## Activity
Look through the listing below, and wherever a line has the string "check", copy it.

Top of Available data

r2SCAN+rVV10 predicts that the reaction SiH2Cl2(g) → SiHCl2* + H* (dissociative adsorption) at the two atoms of one dimer (bare Ge and bare Ge) on 2×1 reconstruction of the clean Si(001) surface (2.36 nm² supercell) has a R(Si-Ge) in the transition-state geometry, new bond of 2.67 Å, a R(H-Ge) in the transition-state geometry, new bond of 1.71 Å, a d(Si–H) at the TS (bond cleaved) of 1.70 Å and a lower bound on the magnitude of the imaginary frequency at the transition state of 97 1/cm.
| crystal | space group | case | functional | electron affinity [eV] |
|---|---|---|---|---|
| C₂₆H₂₂Bi₂Br₆S₄ | P-1 | (0 1 0)-oriented surface, outermost layer H, subsurface H, C, H, H, CHS, 2 C (out of C₂Br) and C, from the bulk band edges | HSE06 | 2.7 |
| Ba2PdO3 | Immm | (110) surface, ending in half a plane of O over Ba2PdO2, from the bulk band edges | r2SCAN | 3.3 |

RPBE//rev-vdW-DF2 gives MoO$_{2}$I$_{2}$(g) + 3 HCOOH(g) → Mo(s) + 3 CO$_{2}$(g) + 2 H$_{2}$O(g) + 2 HI(g) (remark: this method missed its lab check, putting depositions too far uphill) a reaction energy without zero-point or thermal corrections of 0.47 eV, a Gibbs free energy of reaction at 200 °C and 1 bar partial pressure of each gas of -1.51 eV, a Gibbs free energy of reaction at 300 °C and 1 bar partial pressure of each gas of -1.87 eV and a Gibbs free energy of reaction at 400 °C and 1 bar partial pressure of each gas of -2.23 eV.

optB88-vdW//rev-vdW-DF2 gives the reaction Ru(dmbd)(CO)3(g) + 2 CH3CH(CH3)OH(g) → Ru(s) + 2 CH3C(CH3)O(g) + 2 CH3CCH(g) + 3 HCHO(g) (dmbd: 2,3-dimethylbutadiene) (remark: this method missed its lab check, putting depositions too far uphill) a reaction energy without zero-point or thermal corrections of 6.84 eV, a Gibbs free energy of reaction at 200 °C and 1 bar partial pressure of each gas of 3.09 eV, a Gibbs free energy of reaction at 300 °C and 1 bar partial pressure of each gas of 2.42 eV and a Gibbs free energy of reaction at 400 °C and 1 bar partial pressure of each gas of 1.75 eV.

Bottom of Available data

## Task result
RPBE//rev-vdW-DF2 gives MoO$_{2}$I$_{2}$(g) + 3 HCOOH(g) → Mo(s) + 3 CO$_{2}$(g) + 2 H$_{2}$O(g) + 2 HI(g) (remark: this method missed its lab check, putting depositions too far uphill) a reaction energy without zero-point or thermal corrections of 0.47 eV, a Gibbs free energy of reaction at 200 °C and 1 bar partial pressure of each gas of -1.51 eV, a Gibbs free energy of reaction at 300 °C and 1 bar partial pressure of each gas of -1.87 eV and a Gibbs free energy of reaction at 400 °C and 1 bar partial pressure of each gas of -2.23 eV.
optB88-vdW//rev-vdW-DF2 gives the reaction Ru(dmbd)(CO)3(g) + 2 CH3CH(CH3)OH(g) → Ru(s) + 2 CH3C(CH3)O(g) + 2 CH3CCH(g) + 3 HCHO(g) (dmbd: 2,3-dimethylbutadiene) (remark: this method missed its lab check, putting depositions too far uphill) a reaction energy without zero-point or thermal corrections of 6.84 eV, a Gibbs free energy of reaction at 200 °C and 1 bar partial pressure of each gas of 3.09 eV, a Gibbs free energy of reaction at 300 °C and 1 bar partial pressure of each gas of 2.42 eV and a Gibbs free energy of reaction at 400 °C and 1 bar partial pressure of each gas of 1.75 eV.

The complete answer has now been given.